[Task to complete]:
Return, word for word, only the lines of the data below that lie between the line with "energy relative to the unstrained structure: 13.71" and the line with "convention: -0.565 GPa", those two lines included.

[Data provided]:
Simulation summary

## Ti2AgCu3Al2 (Pm), -4.5% biaxial strain in the (010) plane, other dimensions held
PET-OMat-S (machine-learned potential) results
energy relative to the unstrained structure: 57.92 meV per atom
mean in-plane normal stress in the tension-positive convention: -15.95 GPa

## BaMnPbBi (Imm2, no. 44), +1.2% strain applied along the [001] axis
PET-OMat-S (machine-learned potential) results
remark: doubtful: it relaxed to a cell whose proportions differ from the given one's by over 8%
energy relative to the unstrained structure: 0.141 meV per atom
applied uniaxial stress (σ > 0 for tension): 0.156 GPa

## ordered Cd0.8Hg0.2Se (P3m1, no. 156), +2.4% equibiaxial strain in (0001), other strain components zero
Stillinger-Weber (force field) results
energy relative to the unstrained structure: 12.32 meV per atom
mean in-plane normal stress in the tension-positive convention: 2.837 GPa

## SnSi7 (P-43m), +0.5% biaxial strain in the (001) plane
PET-OMAD-S (machine-learned potential) results
energy relative to the unstrained structure: 0.419 meV per atom
mean in-plane normal stress in the tension-positive convention: 0.598 GPa

## HfZrSe10, sheet, +0.5% biaxial strain in its plane
vdW-DF-cx results
energy relative to the unstrained structure: 0.504 meV per atom
average in-plane stress (tensile positive): 0.414 N/m

## wurtzite cadmium(II) selenide (P63mc, no. 186), (11-20) plane strained biaxially by -1.6%
PBE+D3(BJ) results
energy relative to the unstrained structure: 2.755 meV per atom
mean in-plane normal stress in the tension-positive convention: -0.927 GPa

## PbSnSTe (Pmm2, no. 25), (001) plane strained biaxially by -0.5%
DFT-r2SCAN results
energy relative to the unstrained structure: 0.428 meV per atom
mean in-plane normal stress in the tension-positive convention: -0.426 GPa

## Pb2MoWO8 (I-4), -3% uniaxial strain along [110], other dimensions held
PET-OMat-S (machine-learned potential) results
energy relative to the unstrained structure: 5.746 meV per atom
applied uniaxial stress (σ > 0 for tension): -4.130 GPa

## NiAuSn8 (C222, no. 21), (001) plane strained biaxially by +2%
DFT-PBE results
remark: doubtful
energy relative to the unstrained structure: 5.874 meV per atom

## Ca4PBiO (I4mm, no. 107), (100) plane strained biaxially by -0.5%
PET-MAD-S 1.6 (machine-learned potential) results
energy relative to the unstrained structure: 0.424 meV per atom
mean in-plane normal stress in the tension-positive convention: -0.558 GPa

## ordered ScGa0.5Al0.5 (Cmmm, no. 65), +2.4% equibiaxial strain in (100), other strain components zero
PET-OMAD-S (machine-learned potential) results
energy relative to the unstrained structure: 11.30 meV per atom
mean in-plane normal stress in the tension-positive convention: 3.868 GPa

## IrCoSi2 (P21), +1.2% uniaxial strain along [001]
PET-OMAD-S (machine-learned potential) results
energy relative to the unstrained structure: 0.730 meV per atom
applied uniaxial stress (σ > 0 for tension): 1.639 GPa

## TaMo3As4 (P-6m2, no. 187), under uniaxial strain of +2% in the [0001] direction, other dimensions fixed
PET-MAD-S 1.6 (machine-learned potential) results
energy relative to the unstrained structure: 8.235 meV per atom
applied uniaxial stress (σ > 0 for tension): 7.971 GPa

## CPb3 (P-4m2), +2% biaxial strain in the (001) plane
DFT-PBE results
remark: doubtful
energy relative to the unstrained structure: 4.218 meV per atom

## TiSn2S3Se3 (P3m1, no. 156), (0001) plane strained biaxially by +0.8%
PET-OMat-S+D3(BJ) (machine-learned potential) results
energy relative to the unstrained structure: 1.252 meV per atom
mean in-plane normal stress in the tension-positive convention: 1.131 GPa

## ordered Sn0.5Ge0.5Se, 2D form, uniaxially strained in-plane by +3.2%, normal to a shortest lattice vector
CHGNet 0.3.0 (machine-learned potential) results
energy relative to the unstrained structure: 0.946 meV per atom
σ2D (uniaxial, tensile positive): 0.212 N/m

## ordered In0.5Al0.5P0.5Sb0.5 (P3m1, no. 156), (11-20) plane strained biaxially by -2%
PET-MAD-S 1.6 (machine-learned potential) results
energy relative to the unstrained structure: 7.197 meV per atom
mean in-plane normal stress in the tension-positive convention: -2.147 GPa

## ordered PbS0.5Se0.5, 2D form, uniaxially strained in-plane by -1%, normal to a shortest lattice vector
DFT-PBEsol results
remark: doubtful
energy relative to the unstrained structure: 0.548 meV per atom
σ2D (uniaxial, tensile positive): -0.383 N/m

## ordered Ta0.5Nb0.5Ru3 (P4/mmm, no. 123), (100) plane strained biaxially by +0.75%
PET-OMat-S (machine-learned potential) results
energy relative to the unstrained structure: 1.562 meV per atom
mean in-plane normal stress in the tension-positive convention: 2.227 GPa

## Ta3SnS6 (P63/mcm, no. 193), (11-20) plane strained biaxially by -0.8%
DFT-PBEsol results
energy relative to the unstrained structure: 1.386 meV per atom
mean in-plane normal stress in the tension-positive convention: -1.260 GPa

## In3P2As (Imm2, no. 44), +3% strain applied along the [100] axis
PET-OMat-S (machine-learned potential) results
energy relative to the unstrained structure: 5.662 meV per atom
applied uniaxial stress (σ > 0 for tension): 2.206 GPa

## RuCoNi2Si8 (P2/m, no. 10), (001) plane strained biaxially by +1.2%
PET-OMat-S (machine-learned potential) results
energy relative to the unstrained structure: 2.727 meV per atom
mean in-plane normal stress in the tension-positive convention: 2.655 GPa

## ordered Ge0.25Si0.75O2 (C2, no. 5), (100) plane strained biaxially by -1.6%
DFT-PBEsol results
energy relative to the unstrained structure: 1.528 meV per atom
mean in-plane normal stress in the tension-positive convention: -0.663 GPa

## InGaN2 (Cm), -1.5% biaxial strain in the (010) plane
GFN1-xTB (tight binding) results
energy relative to the unstrained structure: 3.427 meV per atom
mean in-plane normal stress in the tension-positive convention: -2.470 GPa

## GaSc4Al2N7 (I4mm, no. 107), (110) plane strained biaxially by +2.25%
PET-MAD-S 1.6+D3(BJ) (machine-learned potential) results
energy relative to the unstrained structure: 13.71 meV per atom
mean in-plane normal stress in the tension-positive convention: 9.082 GPa

## Mo3AlC2 (P63/mmc), -2.4% biaxial strain in the (0001) plane
DFT-r2SCAN results
remark: doubtful
energy relative to the unstrained structure: 16.55 meV per atom

## Al2O3 (R3m), +0.8% uniaxial strain along [0001]
PBE+D3 results
remark: doubtful
energy relative to the unstrained structure: 0.663 meV per atom
applied uniaxial stress (σ > 0 for tension): 2.875 GPa

## Au2Ag7Sn3 (Amm2, no. 38), strained +1.2% in shear between [010] and [100]
DFT-r2SCAN results
energy relative to the unstrained structure: 0.004 meV per atom
shearing stress (τ): -0.046 GPa

## potassium yttrium tetrafluoride (KYF4) (R-3m, no. 166), strained +1.5% in shear between [0001] and [1-100]
SevenNet-0 (machine-learned potential) results
energy relative to the unstrained structure: 0.288 meV per atom
shearing stress (τ): 0.371 GPa

## ordered Cd0.5Mg0.5CS3 (R-3, no. 148), (0001) plane strained biaxially by -0.5%
PET-MAD-S 1.6 (machine-learned potential) results
energy relative to the unstrained structure: 0.342 meV per atom
mean in-plane normal stress in the tension-positive convention: -0.565 GPa

## Li8HfO6 (R-3, no. 148), (11-20) plane strained biaxially by +2.4%
DFT-PBEsol results
energy relative to the unstrained structure: 5.936 meV per atom
mean in-plane normal stress in the tension-positive convention: 4.524 GPa

## In5PAs4 (I-4m2), +1.5% uniaxial strain along [110]
PET-OMat-S (machine-learned potential) results
energy relative to the unstrained structure: 1.097 meV per atom
applied uniaxial stress (σ > 0 for tension): 0.781 GPa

[Expected output]:
energy relative to the unstrained structure: 13.71 meV per atom
mean in-plane normal stress in the tension-positive convention: 9.082 GPa

## Mo3AlC2 (P63/mmc), -2.4% biaxial strain in the (0001) plane
DFT-r2SCAN results
remark: doubtful
energy relative to the unstrained structure: 16.55 meV per atom

## Al2O3 (R3m), +0.8% uniaxial strain along [0001]
PBE+D3 results
remark: doubtful
energy relative to the unstrained structure: 0.663 meV per atom
applied uniaxial stress (σ > 0 for tension): 2.875 GPa

## Au2Ag7Sn3 (Amm2, no. 38), strained +1.2% in shear between [010] and [100]
DFT-r2SCAN results
energy relative to the unstrained structure: 0.004 meV per atom
shearing stress (τ): -0.046 GPa

## potassium yttrium tetrafluoride (KYF4) (R-3m, no. 166), strained +1.5% in shear between [0001] and [1-100]
SevenNet-0 (machine-learned potential) results
energy relative to the unstrained structure: 0.288 meV per atom
shearing stress (τ): 0.371 GPa

## ordered Cd0.5Mg0.5CS3 (R-3, no. 148), (0001) plane strained biaxially by -0.5%
PET-MAD-S 1.6 (machine-learned potential) results
energy relative to the unstrained structure: 0.342 meV per atom
mean in-plane normal stress in the tension-positive convention: -0.565 GPa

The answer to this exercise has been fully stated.